--- Work order ---
Only one stretch of the listing below is wanted. Give it again exactly, from the line with "# Surrogate-model predictions" through the line with "[ML-r2SCAN meta-GGA] HfZrRe2Br14".

════════════════════

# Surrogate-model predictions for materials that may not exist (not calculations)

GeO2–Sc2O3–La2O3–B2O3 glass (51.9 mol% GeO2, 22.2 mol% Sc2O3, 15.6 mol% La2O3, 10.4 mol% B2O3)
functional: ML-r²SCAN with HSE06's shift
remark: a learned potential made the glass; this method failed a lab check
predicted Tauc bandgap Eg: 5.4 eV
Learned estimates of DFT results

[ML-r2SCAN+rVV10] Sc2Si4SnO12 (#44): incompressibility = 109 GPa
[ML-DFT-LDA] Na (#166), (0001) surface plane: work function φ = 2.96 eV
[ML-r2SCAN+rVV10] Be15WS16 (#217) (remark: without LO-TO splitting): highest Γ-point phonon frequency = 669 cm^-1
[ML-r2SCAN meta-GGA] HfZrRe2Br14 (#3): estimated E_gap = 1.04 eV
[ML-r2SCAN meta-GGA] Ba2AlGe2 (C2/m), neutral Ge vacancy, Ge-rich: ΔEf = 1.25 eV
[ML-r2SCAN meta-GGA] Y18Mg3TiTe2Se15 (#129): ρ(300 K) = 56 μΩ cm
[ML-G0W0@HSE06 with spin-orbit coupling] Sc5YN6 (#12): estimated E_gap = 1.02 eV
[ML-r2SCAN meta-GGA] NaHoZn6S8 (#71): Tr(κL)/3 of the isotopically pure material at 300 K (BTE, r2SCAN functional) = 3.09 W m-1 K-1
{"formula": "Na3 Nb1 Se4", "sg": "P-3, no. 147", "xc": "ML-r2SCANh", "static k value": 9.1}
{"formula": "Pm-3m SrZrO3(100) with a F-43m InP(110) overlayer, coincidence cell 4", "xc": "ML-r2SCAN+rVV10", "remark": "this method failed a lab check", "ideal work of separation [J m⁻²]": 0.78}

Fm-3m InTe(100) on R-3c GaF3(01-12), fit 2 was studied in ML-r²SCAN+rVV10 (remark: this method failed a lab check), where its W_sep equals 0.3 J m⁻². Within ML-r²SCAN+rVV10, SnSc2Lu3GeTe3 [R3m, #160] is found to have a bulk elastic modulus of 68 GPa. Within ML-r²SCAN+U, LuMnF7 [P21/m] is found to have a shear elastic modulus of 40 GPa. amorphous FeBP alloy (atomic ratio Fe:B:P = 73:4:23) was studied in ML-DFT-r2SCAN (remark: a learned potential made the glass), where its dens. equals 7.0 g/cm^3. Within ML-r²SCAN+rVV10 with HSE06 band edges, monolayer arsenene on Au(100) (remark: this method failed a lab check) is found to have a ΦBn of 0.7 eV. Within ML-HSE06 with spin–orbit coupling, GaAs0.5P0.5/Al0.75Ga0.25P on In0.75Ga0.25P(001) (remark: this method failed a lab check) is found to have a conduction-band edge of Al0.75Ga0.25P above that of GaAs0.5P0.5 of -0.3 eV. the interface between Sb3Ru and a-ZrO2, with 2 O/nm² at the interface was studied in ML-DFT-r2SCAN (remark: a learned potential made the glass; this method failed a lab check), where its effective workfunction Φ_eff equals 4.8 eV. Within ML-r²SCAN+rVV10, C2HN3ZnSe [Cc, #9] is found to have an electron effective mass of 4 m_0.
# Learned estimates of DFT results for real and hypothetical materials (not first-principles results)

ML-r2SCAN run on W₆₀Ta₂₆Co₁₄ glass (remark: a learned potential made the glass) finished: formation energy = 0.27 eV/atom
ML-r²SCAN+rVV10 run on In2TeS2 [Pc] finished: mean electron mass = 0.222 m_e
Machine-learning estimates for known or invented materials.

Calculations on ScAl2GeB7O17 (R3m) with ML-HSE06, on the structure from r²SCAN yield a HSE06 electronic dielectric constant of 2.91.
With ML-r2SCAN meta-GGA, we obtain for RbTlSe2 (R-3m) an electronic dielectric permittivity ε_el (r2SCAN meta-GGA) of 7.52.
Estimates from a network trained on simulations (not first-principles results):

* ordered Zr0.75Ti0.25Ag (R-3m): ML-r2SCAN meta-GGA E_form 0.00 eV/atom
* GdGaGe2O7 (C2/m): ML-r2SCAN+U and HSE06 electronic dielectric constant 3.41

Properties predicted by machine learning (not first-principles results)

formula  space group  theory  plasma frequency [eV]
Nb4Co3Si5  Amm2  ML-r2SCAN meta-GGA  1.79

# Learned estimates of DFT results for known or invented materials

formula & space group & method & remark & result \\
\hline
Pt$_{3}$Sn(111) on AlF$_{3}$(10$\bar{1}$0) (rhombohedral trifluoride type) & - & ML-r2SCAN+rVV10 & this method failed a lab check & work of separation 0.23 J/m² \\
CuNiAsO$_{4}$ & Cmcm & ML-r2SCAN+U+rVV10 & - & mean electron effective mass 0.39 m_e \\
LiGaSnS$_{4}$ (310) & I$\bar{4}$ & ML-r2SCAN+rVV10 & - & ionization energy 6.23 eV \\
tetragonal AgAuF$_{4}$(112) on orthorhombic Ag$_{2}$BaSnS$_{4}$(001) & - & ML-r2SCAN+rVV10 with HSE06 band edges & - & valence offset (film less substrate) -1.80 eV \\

════════════════════

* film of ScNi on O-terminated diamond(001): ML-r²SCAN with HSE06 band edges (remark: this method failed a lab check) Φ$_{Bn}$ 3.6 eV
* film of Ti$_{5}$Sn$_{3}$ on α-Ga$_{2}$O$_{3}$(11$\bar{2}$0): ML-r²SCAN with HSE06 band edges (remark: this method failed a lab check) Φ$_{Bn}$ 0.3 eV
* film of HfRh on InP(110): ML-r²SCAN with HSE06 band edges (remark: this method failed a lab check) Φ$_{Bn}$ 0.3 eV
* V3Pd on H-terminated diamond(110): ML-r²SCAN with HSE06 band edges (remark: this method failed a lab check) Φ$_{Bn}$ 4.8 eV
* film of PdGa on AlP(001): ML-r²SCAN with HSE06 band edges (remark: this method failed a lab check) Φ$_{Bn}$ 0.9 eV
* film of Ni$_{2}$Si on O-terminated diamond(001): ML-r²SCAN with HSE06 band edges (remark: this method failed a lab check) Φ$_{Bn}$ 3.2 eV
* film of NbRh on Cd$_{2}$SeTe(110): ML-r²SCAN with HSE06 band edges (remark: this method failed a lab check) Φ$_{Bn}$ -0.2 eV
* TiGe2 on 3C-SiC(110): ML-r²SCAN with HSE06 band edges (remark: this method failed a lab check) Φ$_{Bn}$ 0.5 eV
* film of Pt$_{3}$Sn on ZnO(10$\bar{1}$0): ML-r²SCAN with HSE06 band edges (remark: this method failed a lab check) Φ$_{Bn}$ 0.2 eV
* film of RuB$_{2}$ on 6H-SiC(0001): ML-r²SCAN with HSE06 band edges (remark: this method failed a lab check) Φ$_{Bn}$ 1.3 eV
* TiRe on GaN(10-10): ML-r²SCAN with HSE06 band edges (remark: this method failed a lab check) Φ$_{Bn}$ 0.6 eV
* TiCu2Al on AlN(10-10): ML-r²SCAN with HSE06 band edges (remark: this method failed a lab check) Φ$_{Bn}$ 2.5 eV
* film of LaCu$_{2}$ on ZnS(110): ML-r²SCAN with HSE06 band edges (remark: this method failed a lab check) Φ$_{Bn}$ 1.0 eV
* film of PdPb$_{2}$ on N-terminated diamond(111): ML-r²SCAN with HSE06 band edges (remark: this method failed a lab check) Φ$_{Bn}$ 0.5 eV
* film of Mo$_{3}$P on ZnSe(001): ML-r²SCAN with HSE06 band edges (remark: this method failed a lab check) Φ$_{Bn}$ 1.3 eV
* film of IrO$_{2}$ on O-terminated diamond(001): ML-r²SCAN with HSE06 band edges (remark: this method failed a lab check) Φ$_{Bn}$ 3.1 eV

════════════════════

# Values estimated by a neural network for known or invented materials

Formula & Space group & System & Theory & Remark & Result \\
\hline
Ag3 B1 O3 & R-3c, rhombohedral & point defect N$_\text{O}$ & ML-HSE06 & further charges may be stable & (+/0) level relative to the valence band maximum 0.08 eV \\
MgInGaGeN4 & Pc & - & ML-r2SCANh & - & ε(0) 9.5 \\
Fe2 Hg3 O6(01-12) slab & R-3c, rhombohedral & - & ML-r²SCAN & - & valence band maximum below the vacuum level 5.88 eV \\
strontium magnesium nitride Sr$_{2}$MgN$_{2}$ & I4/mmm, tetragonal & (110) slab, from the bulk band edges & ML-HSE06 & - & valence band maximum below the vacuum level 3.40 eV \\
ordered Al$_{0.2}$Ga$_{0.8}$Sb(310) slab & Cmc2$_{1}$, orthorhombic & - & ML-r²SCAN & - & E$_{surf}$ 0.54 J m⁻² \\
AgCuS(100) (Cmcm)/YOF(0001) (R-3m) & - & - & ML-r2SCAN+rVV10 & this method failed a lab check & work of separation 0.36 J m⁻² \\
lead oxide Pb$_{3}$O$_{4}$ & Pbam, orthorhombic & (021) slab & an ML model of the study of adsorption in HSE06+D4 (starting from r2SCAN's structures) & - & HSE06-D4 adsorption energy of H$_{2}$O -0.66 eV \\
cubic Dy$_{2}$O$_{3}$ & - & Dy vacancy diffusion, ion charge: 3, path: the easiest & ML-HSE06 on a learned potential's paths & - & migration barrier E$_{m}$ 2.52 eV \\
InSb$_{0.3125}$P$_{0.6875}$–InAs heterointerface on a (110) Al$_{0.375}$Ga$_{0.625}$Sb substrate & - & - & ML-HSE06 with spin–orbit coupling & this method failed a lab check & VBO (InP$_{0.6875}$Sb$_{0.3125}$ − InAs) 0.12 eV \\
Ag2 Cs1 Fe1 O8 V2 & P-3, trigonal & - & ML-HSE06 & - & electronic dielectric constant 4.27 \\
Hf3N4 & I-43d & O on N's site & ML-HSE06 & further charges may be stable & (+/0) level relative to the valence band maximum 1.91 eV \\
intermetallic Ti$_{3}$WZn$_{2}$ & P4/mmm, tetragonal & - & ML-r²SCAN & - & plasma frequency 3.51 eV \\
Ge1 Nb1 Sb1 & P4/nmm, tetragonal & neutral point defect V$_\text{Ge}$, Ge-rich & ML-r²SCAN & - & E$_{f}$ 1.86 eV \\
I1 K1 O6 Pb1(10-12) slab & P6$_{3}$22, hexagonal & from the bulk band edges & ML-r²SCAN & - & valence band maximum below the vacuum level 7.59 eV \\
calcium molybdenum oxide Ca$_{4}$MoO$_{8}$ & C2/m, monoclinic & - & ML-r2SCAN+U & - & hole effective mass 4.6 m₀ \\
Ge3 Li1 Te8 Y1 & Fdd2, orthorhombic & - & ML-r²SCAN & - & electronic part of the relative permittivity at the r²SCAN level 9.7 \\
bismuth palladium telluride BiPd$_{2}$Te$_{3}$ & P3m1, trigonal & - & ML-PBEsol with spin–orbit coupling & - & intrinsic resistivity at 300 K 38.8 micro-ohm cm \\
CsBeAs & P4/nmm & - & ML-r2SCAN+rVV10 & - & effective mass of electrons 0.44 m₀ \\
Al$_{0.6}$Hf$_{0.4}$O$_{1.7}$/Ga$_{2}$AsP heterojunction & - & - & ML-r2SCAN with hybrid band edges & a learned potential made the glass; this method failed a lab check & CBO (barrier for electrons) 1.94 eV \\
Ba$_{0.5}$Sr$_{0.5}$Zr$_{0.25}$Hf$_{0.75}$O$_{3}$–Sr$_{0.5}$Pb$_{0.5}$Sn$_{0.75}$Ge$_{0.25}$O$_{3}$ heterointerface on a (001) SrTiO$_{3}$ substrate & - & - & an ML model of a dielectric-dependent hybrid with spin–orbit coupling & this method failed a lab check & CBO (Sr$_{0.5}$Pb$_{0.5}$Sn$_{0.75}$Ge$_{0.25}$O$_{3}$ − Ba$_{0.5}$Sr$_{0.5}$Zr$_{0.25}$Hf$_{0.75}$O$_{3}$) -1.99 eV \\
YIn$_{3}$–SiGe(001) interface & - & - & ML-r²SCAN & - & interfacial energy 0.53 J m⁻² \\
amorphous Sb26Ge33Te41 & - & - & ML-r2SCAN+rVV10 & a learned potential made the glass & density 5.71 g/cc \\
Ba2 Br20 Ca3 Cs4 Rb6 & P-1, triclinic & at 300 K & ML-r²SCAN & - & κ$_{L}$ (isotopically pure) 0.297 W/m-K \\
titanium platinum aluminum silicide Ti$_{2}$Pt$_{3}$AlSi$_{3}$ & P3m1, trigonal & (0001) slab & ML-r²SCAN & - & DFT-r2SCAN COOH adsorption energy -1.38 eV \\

════════════════════

--- Output for this task ---
# Surrogate-model predictions for materials that may not exist (not calculations)

GeO2–Sc2O3–La2O3–B2O3 glass (51.9 mol% GeO2, 22.2 mol% Sc2O3, 15.6 mol% La2O3, 10.4 mol% B2O3)
functional: ML-r²SCAN with HSE06's shift
remark: a learned potential made the glass; this method failed a lab check
predicted Tauc bandgap Eg: 5.4 eV
Learned estimates of DFT results

[ML-r2SCAN+rVV10] Sc2Si4SnO12 (#44): incompressibility = 109 GPa
[ML-DFT-LDA] Na (#166), (0001) surface plane: work function φ = 2.96 eV
[ML-r2SCAN+rVV10] Be15WS16 (#217) (remark: without LO-TO splitting): highest Γ-point phonon frequency = 669 cm^-1
[ML-r2SCAN meta-GGA] HfZrRe2Br14 (#3): estimated E_gap = 1.04 eV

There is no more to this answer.